* **TASK REQUIREMENTS**: In the listing below, pick out lines with "oxide".

* **RECORDS SUPPLIED**:

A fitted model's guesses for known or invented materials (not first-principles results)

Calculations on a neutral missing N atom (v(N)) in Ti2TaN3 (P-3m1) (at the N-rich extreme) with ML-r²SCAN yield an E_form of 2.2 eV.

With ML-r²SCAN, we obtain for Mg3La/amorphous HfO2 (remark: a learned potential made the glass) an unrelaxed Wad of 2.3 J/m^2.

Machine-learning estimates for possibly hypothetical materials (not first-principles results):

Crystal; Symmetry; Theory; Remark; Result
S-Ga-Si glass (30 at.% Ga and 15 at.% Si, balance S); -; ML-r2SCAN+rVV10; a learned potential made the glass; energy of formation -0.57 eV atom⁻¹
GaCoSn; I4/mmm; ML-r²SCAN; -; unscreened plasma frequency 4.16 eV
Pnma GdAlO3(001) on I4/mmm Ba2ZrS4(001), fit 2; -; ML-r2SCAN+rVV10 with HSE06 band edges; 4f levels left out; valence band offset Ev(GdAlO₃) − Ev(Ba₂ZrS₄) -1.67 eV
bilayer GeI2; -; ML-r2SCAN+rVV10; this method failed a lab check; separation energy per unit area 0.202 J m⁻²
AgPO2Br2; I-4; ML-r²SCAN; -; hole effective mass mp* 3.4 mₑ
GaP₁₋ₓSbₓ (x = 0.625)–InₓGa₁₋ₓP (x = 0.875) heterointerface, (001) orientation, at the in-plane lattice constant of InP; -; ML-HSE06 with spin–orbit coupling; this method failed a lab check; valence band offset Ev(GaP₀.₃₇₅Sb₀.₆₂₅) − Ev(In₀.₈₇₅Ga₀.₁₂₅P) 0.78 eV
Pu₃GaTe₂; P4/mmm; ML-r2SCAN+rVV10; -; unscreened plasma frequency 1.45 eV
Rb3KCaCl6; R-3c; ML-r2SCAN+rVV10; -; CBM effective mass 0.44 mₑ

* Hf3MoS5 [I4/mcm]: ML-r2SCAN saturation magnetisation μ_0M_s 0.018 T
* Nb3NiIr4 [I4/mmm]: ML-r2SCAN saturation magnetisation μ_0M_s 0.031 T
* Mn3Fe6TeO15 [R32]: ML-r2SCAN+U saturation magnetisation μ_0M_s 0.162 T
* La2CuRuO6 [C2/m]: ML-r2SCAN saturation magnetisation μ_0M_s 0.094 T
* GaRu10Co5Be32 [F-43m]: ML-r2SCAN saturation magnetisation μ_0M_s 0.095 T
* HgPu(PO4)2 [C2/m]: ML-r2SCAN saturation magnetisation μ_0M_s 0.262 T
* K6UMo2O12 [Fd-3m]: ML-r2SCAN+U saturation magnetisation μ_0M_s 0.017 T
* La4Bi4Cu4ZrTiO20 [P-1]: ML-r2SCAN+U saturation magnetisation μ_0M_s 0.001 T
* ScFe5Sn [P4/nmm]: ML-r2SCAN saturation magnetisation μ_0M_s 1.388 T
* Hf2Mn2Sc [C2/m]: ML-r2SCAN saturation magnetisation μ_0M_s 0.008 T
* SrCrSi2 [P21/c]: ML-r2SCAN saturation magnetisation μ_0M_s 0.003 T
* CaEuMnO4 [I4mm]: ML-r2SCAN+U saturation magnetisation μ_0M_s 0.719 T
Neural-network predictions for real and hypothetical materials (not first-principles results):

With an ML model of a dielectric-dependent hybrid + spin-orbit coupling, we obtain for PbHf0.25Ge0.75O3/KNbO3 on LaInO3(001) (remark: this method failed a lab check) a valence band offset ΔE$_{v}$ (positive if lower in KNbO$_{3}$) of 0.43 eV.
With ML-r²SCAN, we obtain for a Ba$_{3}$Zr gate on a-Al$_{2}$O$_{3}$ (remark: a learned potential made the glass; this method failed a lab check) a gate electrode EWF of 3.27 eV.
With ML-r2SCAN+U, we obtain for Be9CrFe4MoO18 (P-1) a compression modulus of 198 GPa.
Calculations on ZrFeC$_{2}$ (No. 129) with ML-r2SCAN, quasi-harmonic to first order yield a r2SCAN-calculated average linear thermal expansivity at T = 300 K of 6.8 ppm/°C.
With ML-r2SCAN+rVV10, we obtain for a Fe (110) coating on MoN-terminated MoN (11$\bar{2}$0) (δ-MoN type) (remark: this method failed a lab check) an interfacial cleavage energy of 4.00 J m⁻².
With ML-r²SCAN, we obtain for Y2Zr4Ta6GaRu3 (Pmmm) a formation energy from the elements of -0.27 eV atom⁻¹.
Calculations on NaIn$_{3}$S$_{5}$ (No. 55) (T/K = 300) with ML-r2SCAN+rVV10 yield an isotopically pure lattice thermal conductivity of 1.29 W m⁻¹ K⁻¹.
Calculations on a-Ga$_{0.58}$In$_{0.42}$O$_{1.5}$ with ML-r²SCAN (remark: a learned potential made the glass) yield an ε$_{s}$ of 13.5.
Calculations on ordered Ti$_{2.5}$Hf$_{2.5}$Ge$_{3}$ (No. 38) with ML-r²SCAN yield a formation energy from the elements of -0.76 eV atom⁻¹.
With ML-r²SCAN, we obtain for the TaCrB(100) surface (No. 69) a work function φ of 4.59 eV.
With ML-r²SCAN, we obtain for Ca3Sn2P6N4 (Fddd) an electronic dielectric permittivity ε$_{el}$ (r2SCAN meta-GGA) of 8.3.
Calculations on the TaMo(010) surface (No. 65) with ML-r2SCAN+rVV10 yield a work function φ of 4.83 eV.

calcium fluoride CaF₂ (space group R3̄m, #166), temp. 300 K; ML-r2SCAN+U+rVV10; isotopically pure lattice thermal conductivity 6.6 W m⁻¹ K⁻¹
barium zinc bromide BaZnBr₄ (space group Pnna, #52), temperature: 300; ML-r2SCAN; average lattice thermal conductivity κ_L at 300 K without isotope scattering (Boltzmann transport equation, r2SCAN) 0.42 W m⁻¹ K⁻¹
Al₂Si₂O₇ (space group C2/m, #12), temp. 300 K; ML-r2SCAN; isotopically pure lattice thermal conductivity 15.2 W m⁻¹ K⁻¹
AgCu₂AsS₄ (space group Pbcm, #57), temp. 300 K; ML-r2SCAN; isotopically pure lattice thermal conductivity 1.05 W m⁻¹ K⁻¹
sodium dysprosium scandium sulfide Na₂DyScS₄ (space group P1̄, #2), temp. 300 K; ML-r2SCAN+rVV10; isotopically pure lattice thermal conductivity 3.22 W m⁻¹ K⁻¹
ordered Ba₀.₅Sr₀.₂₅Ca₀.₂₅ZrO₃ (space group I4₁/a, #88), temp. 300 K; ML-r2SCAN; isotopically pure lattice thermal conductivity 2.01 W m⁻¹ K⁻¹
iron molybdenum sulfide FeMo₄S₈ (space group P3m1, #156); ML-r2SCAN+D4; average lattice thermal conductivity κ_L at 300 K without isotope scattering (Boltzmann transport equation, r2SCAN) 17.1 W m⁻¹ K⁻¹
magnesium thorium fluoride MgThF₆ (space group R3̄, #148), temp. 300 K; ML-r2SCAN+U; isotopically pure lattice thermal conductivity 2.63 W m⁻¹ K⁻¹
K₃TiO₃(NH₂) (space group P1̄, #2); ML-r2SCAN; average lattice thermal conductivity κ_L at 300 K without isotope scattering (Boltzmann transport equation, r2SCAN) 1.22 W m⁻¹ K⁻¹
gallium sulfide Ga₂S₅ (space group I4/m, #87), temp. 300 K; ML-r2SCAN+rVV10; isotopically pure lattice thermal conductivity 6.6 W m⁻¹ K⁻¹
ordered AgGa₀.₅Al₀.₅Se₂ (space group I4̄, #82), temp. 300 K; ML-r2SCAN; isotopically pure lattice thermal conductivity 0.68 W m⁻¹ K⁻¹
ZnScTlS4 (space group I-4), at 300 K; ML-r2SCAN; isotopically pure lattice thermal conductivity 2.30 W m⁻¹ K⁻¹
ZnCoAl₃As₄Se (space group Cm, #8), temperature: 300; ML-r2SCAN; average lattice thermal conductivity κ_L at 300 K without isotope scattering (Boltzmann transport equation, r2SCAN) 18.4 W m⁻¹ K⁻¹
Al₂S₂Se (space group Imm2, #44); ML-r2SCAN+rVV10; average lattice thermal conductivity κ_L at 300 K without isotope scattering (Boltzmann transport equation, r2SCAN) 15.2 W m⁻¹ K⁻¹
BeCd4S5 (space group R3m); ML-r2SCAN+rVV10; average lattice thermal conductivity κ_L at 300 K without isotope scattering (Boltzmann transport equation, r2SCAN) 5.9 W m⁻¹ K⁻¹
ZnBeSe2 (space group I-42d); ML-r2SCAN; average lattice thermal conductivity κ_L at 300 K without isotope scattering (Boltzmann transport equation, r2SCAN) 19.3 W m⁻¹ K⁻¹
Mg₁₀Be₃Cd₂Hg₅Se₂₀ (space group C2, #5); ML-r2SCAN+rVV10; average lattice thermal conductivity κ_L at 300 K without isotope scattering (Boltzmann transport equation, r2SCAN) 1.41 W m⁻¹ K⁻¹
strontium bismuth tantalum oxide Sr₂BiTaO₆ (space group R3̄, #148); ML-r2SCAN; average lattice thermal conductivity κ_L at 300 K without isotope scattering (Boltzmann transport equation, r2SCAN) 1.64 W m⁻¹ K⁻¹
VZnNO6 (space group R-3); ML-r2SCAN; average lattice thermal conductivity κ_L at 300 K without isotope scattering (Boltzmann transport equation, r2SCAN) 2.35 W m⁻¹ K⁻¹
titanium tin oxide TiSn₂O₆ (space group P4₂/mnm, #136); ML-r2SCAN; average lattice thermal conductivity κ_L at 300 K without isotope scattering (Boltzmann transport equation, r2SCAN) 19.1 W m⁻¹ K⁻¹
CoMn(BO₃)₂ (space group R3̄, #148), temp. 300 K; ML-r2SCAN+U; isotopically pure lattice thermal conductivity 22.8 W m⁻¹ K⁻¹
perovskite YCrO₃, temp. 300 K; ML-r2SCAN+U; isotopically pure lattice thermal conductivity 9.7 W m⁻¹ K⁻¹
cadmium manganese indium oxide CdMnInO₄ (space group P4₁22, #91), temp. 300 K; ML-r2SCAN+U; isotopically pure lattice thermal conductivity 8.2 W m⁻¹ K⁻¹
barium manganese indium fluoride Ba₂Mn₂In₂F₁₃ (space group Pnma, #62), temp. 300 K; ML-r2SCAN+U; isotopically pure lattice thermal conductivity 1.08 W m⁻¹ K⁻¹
...
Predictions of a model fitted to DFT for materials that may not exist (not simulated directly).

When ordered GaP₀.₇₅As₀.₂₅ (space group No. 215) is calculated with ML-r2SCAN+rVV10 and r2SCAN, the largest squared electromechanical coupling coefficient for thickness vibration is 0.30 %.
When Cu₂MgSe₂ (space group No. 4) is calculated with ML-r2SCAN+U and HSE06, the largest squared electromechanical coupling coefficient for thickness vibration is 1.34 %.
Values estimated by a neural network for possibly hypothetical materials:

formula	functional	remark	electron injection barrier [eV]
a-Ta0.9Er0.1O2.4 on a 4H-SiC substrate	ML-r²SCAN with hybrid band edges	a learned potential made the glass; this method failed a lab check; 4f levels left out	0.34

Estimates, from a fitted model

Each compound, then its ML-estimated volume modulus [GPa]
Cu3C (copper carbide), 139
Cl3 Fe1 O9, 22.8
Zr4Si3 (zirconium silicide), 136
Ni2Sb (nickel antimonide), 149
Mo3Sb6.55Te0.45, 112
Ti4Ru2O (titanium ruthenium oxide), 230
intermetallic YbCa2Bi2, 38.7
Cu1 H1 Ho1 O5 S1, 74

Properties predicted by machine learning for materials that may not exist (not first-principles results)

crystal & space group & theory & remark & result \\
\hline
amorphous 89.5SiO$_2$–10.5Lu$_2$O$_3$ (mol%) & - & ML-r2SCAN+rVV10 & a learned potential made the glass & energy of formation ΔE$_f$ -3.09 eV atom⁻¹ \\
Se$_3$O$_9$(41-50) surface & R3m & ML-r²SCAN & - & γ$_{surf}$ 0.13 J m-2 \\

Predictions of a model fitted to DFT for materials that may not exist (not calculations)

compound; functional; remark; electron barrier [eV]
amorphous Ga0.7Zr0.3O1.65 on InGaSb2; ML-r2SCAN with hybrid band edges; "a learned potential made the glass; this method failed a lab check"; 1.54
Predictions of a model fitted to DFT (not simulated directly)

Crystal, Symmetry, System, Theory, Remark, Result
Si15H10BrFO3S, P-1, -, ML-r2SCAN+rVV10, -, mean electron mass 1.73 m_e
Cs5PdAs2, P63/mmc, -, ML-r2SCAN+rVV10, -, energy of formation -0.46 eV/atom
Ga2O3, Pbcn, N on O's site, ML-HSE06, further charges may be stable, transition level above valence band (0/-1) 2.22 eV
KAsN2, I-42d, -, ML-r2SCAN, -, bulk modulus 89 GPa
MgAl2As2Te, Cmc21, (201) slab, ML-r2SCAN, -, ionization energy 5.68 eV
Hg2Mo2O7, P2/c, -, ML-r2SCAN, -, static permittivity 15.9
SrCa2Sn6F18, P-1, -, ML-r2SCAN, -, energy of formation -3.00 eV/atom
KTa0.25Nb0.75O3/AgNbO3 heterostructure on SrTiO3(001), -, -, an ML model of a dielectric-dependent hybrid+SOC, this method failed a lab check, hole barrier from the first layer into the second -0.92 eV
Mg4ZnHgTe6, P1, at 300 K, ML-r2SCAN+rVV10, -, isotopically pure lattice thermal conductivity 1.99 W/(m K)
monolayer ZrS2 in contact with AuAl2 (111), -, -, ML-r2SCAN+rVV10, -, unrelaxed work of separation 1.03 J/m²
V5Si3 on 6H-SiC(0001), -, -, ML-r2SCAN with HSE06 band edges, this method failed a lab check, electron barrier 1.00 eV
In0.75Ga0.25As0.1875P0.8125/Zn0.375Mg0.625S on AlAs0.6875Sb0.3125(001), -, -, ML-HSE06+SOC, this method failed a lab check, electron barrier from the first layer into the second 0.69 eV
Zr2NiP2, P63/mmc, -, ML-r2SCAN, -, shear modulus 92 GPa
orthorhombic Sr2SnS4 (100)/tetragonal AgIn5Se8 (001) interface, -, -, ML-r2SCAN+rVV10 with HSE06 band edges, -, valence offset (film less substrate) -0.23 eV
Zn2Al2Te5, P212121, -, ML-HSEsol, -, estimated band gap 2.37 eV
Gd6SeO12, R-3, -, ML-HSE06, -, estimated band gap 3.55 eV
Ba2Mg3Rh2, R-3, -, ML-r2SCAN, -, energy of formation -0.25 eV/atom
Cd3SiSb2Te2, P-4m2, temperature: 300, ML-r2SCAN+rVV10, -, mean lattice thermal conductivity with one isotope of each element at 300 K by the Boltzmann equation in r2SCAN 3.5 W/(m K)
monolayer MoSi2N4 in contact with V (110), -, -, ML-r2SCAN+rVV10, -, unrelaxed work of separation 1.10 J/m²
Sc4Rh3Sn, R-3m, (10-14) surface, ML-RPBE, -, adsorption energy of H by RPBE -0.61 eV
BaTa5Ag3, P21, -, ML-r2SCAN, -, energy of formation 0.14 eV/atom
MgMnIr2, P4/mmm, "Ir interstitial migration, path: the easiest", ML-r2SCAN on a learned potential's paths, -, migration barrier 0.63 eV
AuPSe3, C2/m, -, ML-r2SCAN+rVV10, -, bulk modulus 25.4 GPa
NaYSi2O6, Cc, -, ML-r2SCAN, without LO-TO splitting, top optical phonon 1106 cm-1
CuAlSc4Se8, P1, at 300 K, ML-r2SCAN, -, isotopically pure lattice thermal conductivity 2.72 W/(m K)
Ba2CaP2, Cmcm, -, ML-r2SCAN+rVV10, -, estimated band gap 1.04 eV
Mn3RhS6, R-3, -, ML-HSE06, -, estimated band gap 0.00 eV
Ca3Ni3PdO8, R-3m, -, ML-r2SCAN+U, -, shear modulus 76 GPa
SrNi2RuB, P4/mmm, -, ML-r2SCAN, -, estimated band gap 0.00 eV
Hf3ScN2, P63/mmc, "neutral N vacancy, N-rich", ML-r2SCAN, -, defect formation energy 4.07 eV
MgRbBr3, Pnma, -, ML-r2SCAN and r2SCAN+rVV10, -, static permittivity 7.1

* **WRITTEN REPLY**:
strontium bismuth tantalum oxide Sr₂BiTaO₆ (space group R3̄, #148); ML-r2SCAN; average lattice thermal conductivity κ_L at 300 K without isotope scattering (Boltzmann transport equation, r2SCAN) 1.64 W m⁻¹ K⁻¹
titanium tin oxide TiSn₂O₆ (space group P4₂/mnm, #136); ML-r2SCAN; average lattice thermal conductivity κ_L at 300 K without isotope scattering (Boltzmann transport equation, r2SCAN) 19.1 W m⁻¹ K⁻¹
cadmium manganese indium oxide CdMnInO₄ (space group P4₁22, #91), temp. 300 K; ML-r2SCAN+U; isotopically pure lattice thermal conductivity 8.2 W m⁻¹ K⁻¹
Ti4Ru2O (titanium ruthenium oxide), 230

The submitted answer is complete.